WHAT NEEDS TO BE DONE — Using the records below, quote only the span that opens with the line containing "ML-HSE06 | 1.6 |" and closes with the line containing "P2/c | ML-HSE06 | 0.0 |", exactly and inclusively.
════════════════════
| Crystal | Space group | Functional | Estimated energy band gap [eV] |
|---|---|---|---|
| monoclinic BiInO2 | P2, no. 3 | ML-HSE06 | 0.0 |
| tetragonal Na2SbF7 | I4/m, no. 87 | ML-HSE06 | 6.7 |
| tetragonal CsBe4P3 | P4/mmm, no. 123 | ML-HSE06 | 1.3 |
| orthorhombic C4H8N2O5 | Pnma, no. 62 | ML-HSE06 | 5.6 |
| PtSeS | P21/m | ML-HSE06 | 0.8 |
| orthorhombic InTa3N6 | Pna2_1, no. 33 | ML-HSE06 | 2.3 |
| triclinic Ba2CaLaMg8O14 | P1, no. 1 | ML-HSE06 | 1.6 |
| monoclinic Ba7Ca6Mg3ZrGe6O30 | C2/c, no. 15 | ML-DD-RSH-CAM with spin-orbit coupling | 7.1 |
| AlPaSiO6 | P312 | ML-HSE06 | 4.5 |
| tetragonal Sr2ZnPb3O9 | P4/mmm, no. 123 | ML-HSE06 | 0.5 |
| orthorhombic Cu2AsSeTe2 | Cmc2_1, no. 36 | ML-HSE06 | 0.0 |
| triclinic Zr13ScMn3N7 | P1, no. 1 | ML-HSE06 | 0.0 |
| tetragonal AgInHgBiSe4 | I-4, no. 82 | ML-GW (G₀W₀@HSE06) | 0.3 |
| Ga8Si | P2/c | ML-HSE06 | 0.0 |
| hexagonal Zn3TeSe2 | P6_3/mmc, no. 194 | ML-HSE06 | 1.4 |
| trigonal KCuMgSnS4 | P3_1, no. 144 | ML-HSE06 | 2.3 |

Pm-3m ScRh3(111)/F-43m GaAs(110) interface by ML-r²SCAN+rVV10 (remark: this method failed a lab check) -> separation work 2.7 J/m²
P4/mmm CoPt(101)/P6_3/mmc Zr3Al3C5(0001) interface by ML-r²SCAN+rVV10 (remark: this method failed a lab check) -> separation work 3.6 J/m²
Cmcm TiSi2(010) on P21/c Ag2SiS3(001) by ML-r²SCAN+rVV10 (remark: this method failed a lab check) -> separation work 1.4 J/m²
Fd-3m PrMg2(110)/P-1 In4Sn3O12(01-1) interface by ML-r²SCAN+rVV10 (remark: this method failed a lab check) -> separation work 3.6 J/m²
P-3m1 Ba5Ta4O15(0001) on Pna21 MgSiN2(010), fit 2 by ML-r²SCAN+rVV10 (remark: this method failed a lab check) -> separation work 0.9 J/m²
P21/m NbSe3(001) on Im-3m Ir3Ge7(110) by ML-r²SCAN+rVV10 (remark: this method failed a lab check) -> separation work 1.0 J/m²
P6_3/mmc Mg(0001)/R-3c InF3(01-12) interface by ML-r²SCAN+rVV10 (remark: this method failed a lab check) -> separation work 2.1 J/m²
I-42d AgGaS2(101) on P-6m2 MoP(10-10) by ML-r²SCAN+rVV10 (remark: this method failed a lab check) -> separation work 1.0 J/m²
Fm-3m ScSb(100)/C2/m NbSb2(20-1) interface by ML-r²SCAN+rVV10 (remark: this method failed a lab check) -> separation work 1.0 J/m²
F-43m CdSe(111)A/R-3m B(10-11) interface by ML-r²SCAN+rVV10 (remark: this method failed a lab check) -> separation work 1.9 J/m²
Pnma PtSi(011) on I4/mmm Ba2SnO4(001) by ML-r²SCAN+rVV10 (remark: this method failed a lab check) -> separation work 1.4 J/m²
Fm-3m Ca(100) on Fm-3m NaBr(100) by ML-r²SCAN+rVV10 (remark: this method failed a lab check) -> separation work 0.3 J/m²
P4/mcc NbTe4(100)/R-3m LiPb(10-11) interface by ML-r²SCAN+rVV10 (remark: this method failed a lab check) -> separation work 0.9 J/m²
Fm-3m K2O(111)/Fd-3m ZnGa2O4(111) interface by ML-r²SCAN+rVV10 (remark: this method failed a lab check) -> separation work 2.3 J/m²
P6/mmm NbB2(10-11)/P4/nmm SnO(001) interface by ML-r²SCAN+rVV10 (remark: this method failed a lab check) -> separation work 0.9 J/m²
Pm-3m CsBr(100) on Pnnm CuSe2(010) by ML-r²SCAN+rVV10 (remark: this method failed a lab check) -> separation work 0.3 J/m²
Pm-3m TmIn3(111)/P6_3/mmc WS2(0001) interface by ML-r²SCAN+rVV10 (remark: this method failed a lab check) -> separation work 0.5 J/m²
P4_2/nmc HfO2(001)/4H SiC(0001)B interface, coincidence cell 2 by ML-r²SCAN+rVV10 (remark: this method failed a lab check) -> separation work 3.0 J/m²
P42/nmc ZrO2(100) on Pnma BaCO3(001) by ML-r²SCAN+rVV10 (remark: this method failed a lab check) -> separation work 1.2 J/m²
I4/mcm Ta5Ge3(101)/I4/mmm Sr3Ti2O7(001) interface by ML-r²SCAN+rVV10 (remark: this method failed a lab check) -> separation work 1.7 J/m²
Pm-3m CsCl(110) on R-3m RbSmO2(10-14) by ML-r²SCAN+rVV10 (remark: this method failed a lab check) -> separation work 0.4 J/m²
P-3m1 Co2AlSi2(0001)/R-3m La2GeI2(0001) interface by ML-r²SCAN+rVV10 (remark: this method failed a lab check) -> separation work 0.3 J/m²
P-3m1 TiSe2(0001)/F-43m BP(110) interface by ML-r²SCAN+rVV10 (remark: this method failed a lab check) -> separation work 0.3 J/m²
Pnma GeSe(100)/4H SiC(0001)A interface by ML-r²SCAN+rVV10 (remark: this method failed a lab check) -> separation work 2.5 J/m²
Properties predicted by machine learning for known or invented materials

Formula & Symmetry & Functional & Optical permittivity ε_opt \\
\hline
SmOI & No. 166 & ML-HSE & 4.28 \\
VCu2O3 & No. 4 & ML-r²SCAN & 10.3 \\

glassy Sr$_{0.62}$Si$_{0.38}$O$_{0.94}$N$_{0.3}$
functional: ML-r²SCAN
remark: a learned potential made the glass
formation energy E$_{f}$: -2.64 eV atom⁻¹

amorphous Pt64Zr18Fe18 oxide
functional: ML-r2SCAN+rVV10
remark: a learned potential made the glass
density: 7.17 g/cm^3

In$_{0.75}$Ga$_{0.25}$As$_{0.5625}$P$_{0.4375}$/InAlSb (In content 6.25%) heterojunction grown on InAs(001)
functional: ML-HSE06+SOC
remark: this method failed a lab check
band offset VBM(In$_{0.75}$Ga$_{0.25}$As$_{0.5625}$P$_{0.4375}$) − VBM(In$_{0.0625}$Al$_{0.9375}$Sb): -0.30 eV

ScTa$_{3}$N$_{4}$ (Pm-3m, #221), (210) surface plane
functional: ML-r²SCAN
vacuum work function: 3.33 eV

β-Al1.25In0.5Ga0.25O3/β-Al0.75Ga1.25O3 on β-Al0.75In0.25GaO3(001)
functional: an ML model of a dielectric-dependent hybrid+SOC
remark: this method failed a lab check
band offset CBM(β-Al$_{0.75}$Ga$_{1.25}$O$_{3}$) − CBM(β-Al$_{1.25}$In$_{0.5}$Ga$_{0.25}$O$_{3}$): 0.18 eV

Zr3RuOs2Be3 (Pmma), (211) surface
functional: ML-r²SCAN
vacuum work function: 4.06 eV

amorphous Fe50W27P14Sc9
functional: ML-r²SCAN
remark: a learned potential made the glass
density: 10.26 g/cm^3

amorphous SiO2/HfO2 with an oxide layer of B, at 3.6×10¹⁴ cations/cm²
functional: ML-r²SCAN
remark: a learned potential made the glass; this method failed a lab check; the HfO2 is largely crystalline
ΔV$_{T}$: -0.140 V

MgY$_{2}$Ge$_{3}$O$_{10}$ (P-1, #2), point defect O$_{\mathrm{i}}$
functional: ML-r2SCAN with HSE06 band edges
remark: further charges may be stable
(0/-) level relative to the valence band maximum: 2.71 eV

CsLi$_{6}$BiO$_{6}$ (R-3m, #166)
functional: ML-r2SCAN+U and HSE06
total (electronic + ionic) dielectric constant: 9.6

Tl2Ti2O5 (C2/m), (131) surface
functional: ML-r2SCAN+rVV10
E$_{vac}$ − E$_{VBM}$: 5.75 eV

SiSe$_{2}$(110) [Ibam]/MoTe$_{2}$(0001) [P6$_{3}$/mmc]
functional: ML-r2SCAN+rVV10
remark: this method failed a lab check
ideal work of separation: 0.19 J m-2

Np$_{4}$BPt$_{3}$ (R-3m, #166)
functional: ML-GGA-PBEsol
electrical resistivity at 300 K: 130 μΩ·cm

Zn4Hg4MoP15 (P4mm)
functional: ML-r²SCAN
shear modulus: 32.1 GPa

RbAg$_{2}$I$_{3}$ (Cmcm, #63)
functional: ML-r2SCAN+rVV10
remark: without LO-TO splitting
highest Γ-point phonon frequency: 143 cm⁻¹

IrSn$_{2}$ contact on InAlP$_{2}$(001)
functional: ML-r²SCAN
interface energy: 0.93 J m-2

potassium metatitanate (K$_{2}$TiO$_{3}$) (Cmcm, #63), point defect Ba$_{\mathrm{K}}$, in the growth that favours it most
functional: ML-r2SCAN with HSE06 band edges
remark: further charges may be stable
midgap formation energy: -1.03 eV

YZr$_{2}$Rh$_{2}$ (I4/mmm, #139)
functional: ML-r²SCAN
B$_{0}$: 121 GPa

NbSeBr$_{3}$ (P2/c, #13), point defect H$_{\mathrm{i}}$
functional: ML-r2SCAN+rVV10 with HSE06 band edges
remark: further charges may be stable
(0/-) level relative to the valence band maximum: 1.11 eV

NaInPaCl$_{6}$ (P-31c, #163)
functional: ML-r2SCAN+rVV10
conduction-band effective mass: 33 m_0

glassy Hf$_{0.52}$P$_{0.45}$Si$_{0.03}$O$_{0.89}$N$_{0.89}$
functional: ML-r2SCAN+rVV10
remark: a learned potential made the glass
density: 6.61 g/cm^3

ZnGa$_{2}$O$_{4}$(110) [Fd-3m] on top of ZnGeO$_{3}$(0001) [R-3]
functional: ML-r2SCAN+rVV10 with HSE06 band edges
band offset VBM(ZnGa$_{2}$O$_{4}$) − VBM(ZnGeO$_{3}$): -0.23 eV

PdMoO$_{3}$F$_{2}$ (P2$_{1}$/m, #11), at 300 K
functional: ML-r²SCAN
lattice contribution to thermal conductivity in the isotopically pure limit: 4.2 W/mK

LaIr$_{2}$SnSi (I4mm, #107)
functional: ML-r²SCAN
B$_{0}$: 136 GPa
════════════════════
SOLUTION —
| triclinic Ba2CaLaMg8O14 | P1, no. 1 | ML-HSE06 | 1.6 |
| monoclinic Ba7Ca6Mg3ZrGe6O30 | C2/c, no. 15 | ML-DD-RSH-CAM with spin-orbit coupling | 7.1 |
| AlPaSiO6 | P312 | ML-HSE06 | 4.5 |
| tetragonal Sr2ZnPb3O9 | P4/mmm, no. 123 | ML-HSE06 | 0.5 |
| orthorhombic Cu2AsSeTe2 | Cmc2_1, no. 36 | ML-HSE06 | 0.0 |
| triclinic Zr13ScMn3N7 | P1, no. 1 | ML-HSE06 | 0.0 |
| tetragonal AgInHgBiSe4 | I-4, no. 82 | ML-GW (G₀W₀@HSE06) | 0.3 |
| Ga8Si | P2/c | ML-HSE06 | 0.0 |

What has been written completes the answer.